Only the lines from the one containing "bound) [eV] |" through the last line of the listing are to be given again, exactly as they appear.

§ **DATA PROVIDED**
════

Simulation summary

| Compound | Theory | Remark | Adsorption energy from the free atom (negative if bound) [eV] |
|---|---|---|---|
| lone Cu adatom on an W-doped Cu(100) surface (1/4 of top-layer sites substituted) | RPBE | the same calculation in r2SCAN+rVV10 missed its lab check on metal adatoms; a lower site may have been missed; the added element's arrangement is assumed | -2.908 |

════

§ **SOLUTION FOR THIS EXERCISE**
| Compound | Theory | Remark | Adsorption energy from the free atom (negative if bound) [eV] |
|---|---|---|---|
| lone Cu adatom on an W-doped Cu(100) surface (1/4 of top-layer sites substituted) | RPBE | the same calculation in r2SCAN+rVV10 missed its lab check on metal adatoms; a lower site may have been missed; the added element's arrangement is assumed | -2.908 |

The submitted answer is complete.